# [PROBLEM DETAILS]
Below are several entries. Transcribe exactly those lines that fall from the one with "the TiSi2-type RuAl2(101)/orthorhombic" through the one with "The (210) surface", end lines included.

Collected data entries
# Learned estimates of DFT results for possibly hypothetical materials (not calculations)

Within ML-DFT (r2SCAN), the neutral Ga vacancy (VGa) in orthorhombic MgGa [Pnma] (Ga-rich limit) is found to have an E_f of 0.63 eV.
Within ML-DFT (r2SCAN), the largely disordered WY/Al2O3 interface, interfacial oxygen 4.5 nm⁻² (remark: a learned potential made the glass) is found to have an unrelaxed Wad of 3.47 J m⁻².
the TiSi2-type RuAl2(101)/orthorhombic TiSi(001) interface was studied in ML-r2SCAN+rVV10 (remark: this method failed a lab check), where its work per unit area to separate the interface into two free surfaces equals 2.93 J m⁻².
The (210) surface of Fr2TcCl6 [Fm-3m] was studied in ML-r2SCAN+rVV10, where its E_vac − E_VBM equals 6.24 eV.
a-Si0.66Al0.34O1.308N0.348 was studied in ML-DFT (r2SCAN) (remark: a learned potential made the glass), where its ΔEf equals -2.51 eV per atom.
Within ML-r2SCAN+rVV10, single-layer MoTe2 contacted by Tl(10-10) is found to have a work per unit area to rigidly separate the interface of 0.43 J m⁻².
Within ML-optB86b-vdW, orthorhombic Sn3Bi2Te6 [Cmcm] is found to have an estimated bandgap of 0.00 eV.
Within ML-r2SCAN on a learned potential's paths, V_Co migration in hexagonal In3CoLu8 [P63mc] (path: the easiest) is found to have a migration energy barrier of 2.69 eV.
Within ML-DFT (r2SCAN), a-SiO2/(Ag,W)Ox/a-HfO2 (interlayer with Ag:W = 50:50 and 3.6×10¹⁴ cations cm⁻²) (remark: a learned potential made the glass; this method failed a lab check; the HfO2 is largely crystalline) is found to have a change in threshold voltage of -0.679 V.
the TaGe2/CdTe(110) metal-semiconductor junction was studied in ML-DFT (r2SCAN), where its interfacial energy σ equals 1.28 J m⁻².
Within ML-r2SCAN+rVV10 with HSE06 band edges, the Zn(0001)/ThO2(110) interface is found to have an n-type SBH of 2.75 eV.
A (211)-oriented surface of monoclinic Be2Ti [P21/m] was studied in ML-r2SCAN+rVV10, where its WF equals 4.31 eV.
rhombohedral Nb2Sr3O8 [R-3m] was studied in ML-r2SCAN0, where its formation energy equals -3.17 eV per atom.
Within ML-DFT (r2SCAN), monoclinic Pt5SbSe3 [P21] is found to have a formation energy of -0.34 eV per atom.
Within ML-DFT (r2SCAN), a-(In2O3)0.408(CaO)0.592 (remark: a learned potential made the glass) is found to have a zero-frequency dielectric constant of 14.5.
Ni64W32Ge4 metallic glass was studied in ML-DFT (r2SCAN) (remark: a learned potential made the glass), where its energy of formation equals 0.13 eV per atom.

# [EXPECTED ANSWER]
the TiSi2-type RuAl2(101)/orthorhombic TiSi(001) interface was studied in ML-r2SCAN+rVV10 (remark: this method failed a lab check), where its work per unit area to separate the interface into two free surfaces equals 2.93 J m⁻².
The (210) surface of Fr2TcCl6 [Fm-3m] was studied in ML-r2SCAN+rVV10, where its E_vac − E_VBM equals 6.24 eV.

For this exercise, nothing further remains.